* **Task item**
Select all lines in the records that include "valence".

# # # #

ML-r2SCAN+rVV10 with HSE06 band edges gives monolayer BiOCl contacted by ZrTe2 (remark: this method failed a lab check) an electron barrier of 0.32 eV.
ML-r2SCAN+rVV10 with HSE06 band edges gives monolayer HfSe2 contacted by Mg(0001) (remark: this method failed a lab check) an electron barrier of 0.19 eV.
ML-r2SCAN+rVV10 with HSE06 band edges predicts that monolayer HfSe2 contacted by ZrN(100) (remark: this method failed a lab check) has an electron barrier of 0.13 eV.
ML-r2SCAN+rVV10 with HSE06 band edges gives monolayer PtTe2 contacted by Pd(110) (remark: this method failed a lab check) an electron barrier of 1.04 eV.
{"compound": "cubic Sr13Ca13Te2O2", "space_group": "Pm-3", "method": "ML-DFT-r2SCAN", "predicted band gap E_g [eV]": 0.00}
{"compound": "triclinic C24H16F4Br2Ag4", "space_group": "P-1", "method": "ML-DFT-HSE06", "predicted band gap E_g [eV]": 3.31}
{"compound": "orthorhombic La3Pt2Zn2Au4", "space_group": "Immm", "method": "ML-DFT-r2SCAN", "bulk modulus K [GPa]": 95}
{"compound": "glassy Y0.43Zr0.28Nb0.18La0.11O1.82", "method": "ML-DFT-r2SCAN", "remark": "a learned potential made the glass", "static relative permittivity": 22.2}
{"compound": "rhombohedral bismuth (Bi)", "space_group": "R-3m", "system": "isolated Co solute atom", "method": "ML-r2SCAN+rVV10", "solution energy E_sol (elemental solute reference) [eV]": 2.28}
{"compound": "glassy As0.54Se0.38Ge0.08", "method": "ML-DFT-HSE06", "remark": "a learned potential made the glass", "predicted bandgap without tail states [eV]": 1.95}
{"compound": "ML ZrS3 in contact with Au(100)", "method": "ML-r2SCAN+rVV10", "unrelaxed separation energy per unit area [J/m^2]": 0.63}
{"compound": "cubic In3Ga23(310)", "space_group": "Pm-3n", "method": "ML-DFT-r2SCAN", "specific surface energy [J/m^2]": 0.51}
{"compound": "Ba0.5Sr0.5Zr0.5Hf0.5O3/KSbO3 on Ba0.5Sr0.5TiO3(001)", "method": "an ML model of a dielectric-dependent hybrid with spin–orbit coupling", "remark": "this method failed a lab check", "conduction band offset E_c(KSbO3) − E_c(Ba0.5Sr0.5Zr0.5Hf0.5O3) [eV]": -4.04}
{"compound": "triclinic C26H38As4NiO4", "space_group": "P-1", "method": "ML-r2SCAN+rVV10", "effective mass of a hole (m*_h) [mₑ]": 15.9}
{"compound": "α-tantalum", "system": "isolated Y solute atom", "method": "ML-DFT-r2SCAN", "solution energy E_sol (elemental solute reference) [eV]": 2.10}
{"compound": "hexagonal PrPdSn(10-10)", "space_group": "P-62m", "method": "ML-DFT-r2SCAN", "E_vac − E_F [eV]": 3.05}
{"compound": "orthorhombic Y3BiO(201)", "space_group": "Cmcm", "method": "ML-r2SCAN+rVV10", "E_vac − E_F [eV]": 3.28}
{"compound": "tetragonal Pd2Mn5InB2", "space_group": "P4/mbm", "method": "ML-DFT-r2SCAN", "plasma frequency [eV]": 2.93}
{"compound": "glassy S0.3Se0.25Si0.23Te0.22", "method": "an ML model of a learned potential", "density [g/cm^3]": 3.16}
{"compound": "glassy Ta0.51H0.49 (2.229 g/cc)", "method": "ML-r2SCAN+rVV10", "remark": "a learned potential made the glass", "modulus of elasticity in tension [GPa]": 186}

Predictions of a model fitted to DFT for known or invented materials:

According to ML-r2SCAN meta-GGA, Pt₄ZnAg₅ (Cmcm, orthorhombic) has a shear elastic modulus of 47.9 GPa.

{"compound": "LiMo2O5", "space_group": "#36", "method": "ML-r2SCAN+U", "energy offset of the next same-spin conduction band [eV]": 0.0}
{"compound": "BaCuCo2F8", "space_group": "P-1", "method": "ML-r2SCAN+U", "splitting between the top valence band and the next same-spin band [eV]": 0.07}
{"compound": "ScSbTe4", "space_group": "#10", "method": "ML-r2SCAN+rVV10", "ω_p,max [eV]": 3.3}
{"compound": "Mg4Ni3", "space_group": "#166", "method": "ML-r2SCAN meta-GGA", "ε″ (interband, 3 eV)": 12}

According to ML-r2SCAN, Zr<sub>5</sub>Pd<sub>9</sub>P<sub>7</sub>(010) [Amm2] has an electron work function of 4.39 eV.
At the ML-r2SCAN+rVV10 level, Th<sub>2</sub>Mg<sub>3</sub>Bi<sub>3</sub>(30-32) [P6<sub>3</sub>/mcm] shows an electron work function of 3.58 eV.
At the ML-r2SCAN level, ErAlSn(10-10) [P-62m] shows an electron work function of 3.76 eV.
At the ML-r2SCAN level, the (001) surface of Sm2Mo2Zn3 [C2/m] shows an electron work function of 3.48 eV.
According to ML-r2SCAN, the (103) surface of Ga3Zr2O4 [C2/m] has an electron work function of 3.66 eV.
According to ML-r2SCAN, AcGe(113) [Cmcm] has an electron work function of 2.69 eV.
At the ML-r2SCAN+rVV10 level, the (11-1) surface of PdTeSe2 [P2/c] shows an electron work function of 5.05 eV.
According to ML-r2SCAN, FeRhPt<sub>2</sub>(001) [Cmmm] has an electron work function of 5.04 eV.
According to ML-r2SCAN, the (11-20) surface of TbCdSn [P63/mmc] has an electron work function of 4.22 eV.
At the ML-r2SCAN level, the (151) surface of Sc6TcPd5 [Cmmm] shows an electron work function of 3.69 eV.
At the ML-r2SCAN level, Y<sub>5</sub>Sn<sub>3</sub>Ge(0001) [P6<sub>3</sub>/mcm] shows an electron work function of 3.03 eV.
At the ML-r2SCAN+rVV10 level, D019 Ni<sub>3</sub>Sn(10-10) shows an electron work function of 4.60 eV.
According to ML-r2SCAN, NbNi<sub>6</sub>Al(11-20) [P6<sub>3</sub>/mmc] has an electron work function of 4.51 eV.
At the ML-vdW-DF3-opt2 level, the (001) surface of K2Ni2US4 [C2/m] shows an electron work function of 1.75 eV.
At the ML-r2SCAN level, Nb<sub>3</sub>Mo<sub>4</sub>(10-11) [R-3m] shows an electron work function of 3.75 eV.
According to ML-r2SCAN+rVV10, MgCdIn<sub>2</sub>(001) [P4/mmm] has an electron work function of 4.09 eV.
According to ML-r2SCAN, ErMo<sub>2</sub>Zn<sub>4</sub>(107) [I4/mmm] has an electron work function of 3.99 eV.
According to ML-r2SCAN, Fe<sub>3</sub>Ga<sub>2</sub>Ge(10-12) [P6<sub>3</sub>/mmc] has an electron work function of 4.30 eV.
According to ML-r2SCAN, MgCoSn(100) [F-43m] has an electron work function of 3.85 eV.
According to ML-r2SCAN, the (21-32) surface of BaIr2Mg9 [P6/mmm] has an electron work function of 3.20 eV.
According to ML-r2SCAN+rVV10, the (112) surface of Cr3PtC [Cmcm] has an electron work function of 4.52 eV.
At the ML-r2SCAN level, Sr<sub>3</sub>Gd<sub>2</sub>(0001) [R-3] shows an electron work function of 2.74 eV.
According to ML-r2SCAN, La<sub>9</sub>C<sub>56</sub>(10-1) [C2/m] has an electron work function of 3.03 eV.
At the ML-r2SCAN level, the (11-1) surface of FeLi6In3 [C2/c] shows an electron work function of 3.09 eV.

Values estimated by a neural network for materials that may not exist (not calculations).

Sr₃Rh₃Ti₂ (Pmmm, no. 47)
functional: ML-r2SCAN
Drude plasma frequency: 2.60 eV

monolayer phosphorene on Os(0001)
functional: ML-r2SCAN+rVV10
ideal work of separation (unrelaxed): 3.72 J m-2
Values estimated by a neural network.

With ML-r2SCAN+rVV10, we obtain for Y5CoBi2 (space group Pnma) an estimated band gap of 0.00 eV.

With ML-r2SCAN+rVV10, we obtain for a pair of Cl_N and N_Cl antisite defects in TaAsNCl7 (space group P21/c) (charge: 0) an energy to exchange two nearby atoms of 2.97 eV.

Calculations on In0.9375Al0.0625As0.5P0.5/In0.9375Ga0.0625As0.5P0.5 (substrate: InP(001)) with ML-HSE06 + SOC (remark: this method failed a lab check) yield an electron barrier from the first layer into the second of -0.09 eV.

Calculations on migration of the oxygen vacancy in SrTiO3 (space group R3m) (ion charge: -2, path: the easiest) with ML-HSE06 on a learned potential's paths yield a migration barrier of 0.44 eV.

Calculations on an amorphous SiO2/HfO2 gate stack with 10.9×10¹⁴ cations/cm² in its 50% Al–50% In oxide dipole layer with ML-r2SCAN (remark: a learned potential made the glass; this method failed a lab check; the HfO2 is largely crystalline) yield a threshold shift of -0.015 V.

Calculations on F-43m CuBr(110) on P63mc CdSe(10-10) with ML-r2SCAN+rVV10 with HSE06 band edges yield a valence offset (film less substrate) of 0.50 eV.

Calculations on Sr3CrO5 (space group P4/ncc) with ML-HSE06 yield an estimated band gap of 3.50 eV.

With ML-HSE06 + SOC, we obtain for In0.3125Ga0.6875Sb/In0.875Ga0.125As (substrate: GaSb(110)) (remark: this method failed a lab check) a hole barrier from the first layer into the second of 0.70 eV.

Calculations on Pt12O23 (20-1) (space group P1) with ML-r2SCAN yield a surface energy of 1.25 J/m2.

With ML-HSE06, we obtain for an oxygen vacancy in Sr6SnO8 (space group Fm-3m) (remark: further charges may be stable) a transition level above valence band (+1/0) of 2.89 eV.

Calculations on a cubic ScS(100)/tetragonal Gd2BiO2(001) junction with ML-r2SCAN+rVV10 (remark: this method failed a lab check) yield a work of separation of 1.59 J/m².

Calculations on 1L-Bi2Se3 contacted by Pd(110) with ML-r2SCAN+rVV10 with HSE06 band edges (remark: this method failed a lab check) yield an electron barrier of -0.43 eV.

Calculations on MgZr6B8C3 (space group P1) with ML-r2SCAN+rVV10 yield an estimated band gap of 0.00 eV.

Calculations on amorphous As27Si28Se35Te10 with ML-r2SCAN+D3 (remark: a learned potential made the glass) yield an estimated gap without tail states of 1.73 eV.

With ML-r2SCAN, we obtain for HfBaRh2Sb2 (space group R3m) an estimated band gap of 0.00 eV.

With ML-r2SCAN+rVV10, we obtain for C12H9ClN4OS (space group P-1) a hole mass of 8.4 m_e.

# # # #

* **Task answer**
{"compound": "BaCuCo2F8", "space_group": "P-1", "method": "ML-r2SCAN+U", "splitting between the top valence band and the next same-spin band [eV]": 0.07}
Calculations on F-43m CuBr(110) on P63mc CdSe(10-10) with ML-r2SCAN+rVV10 with HSE06 band edges yield a valence offset (film less substrate) of 0.50 eV.
With ML-HSE06, we obtain for an oxygen vacancy in Sr6SnO8 (space group Fm-3m) (remark: further charges may be stable) a transition level above valence band (+1/0) of 2.89 eV.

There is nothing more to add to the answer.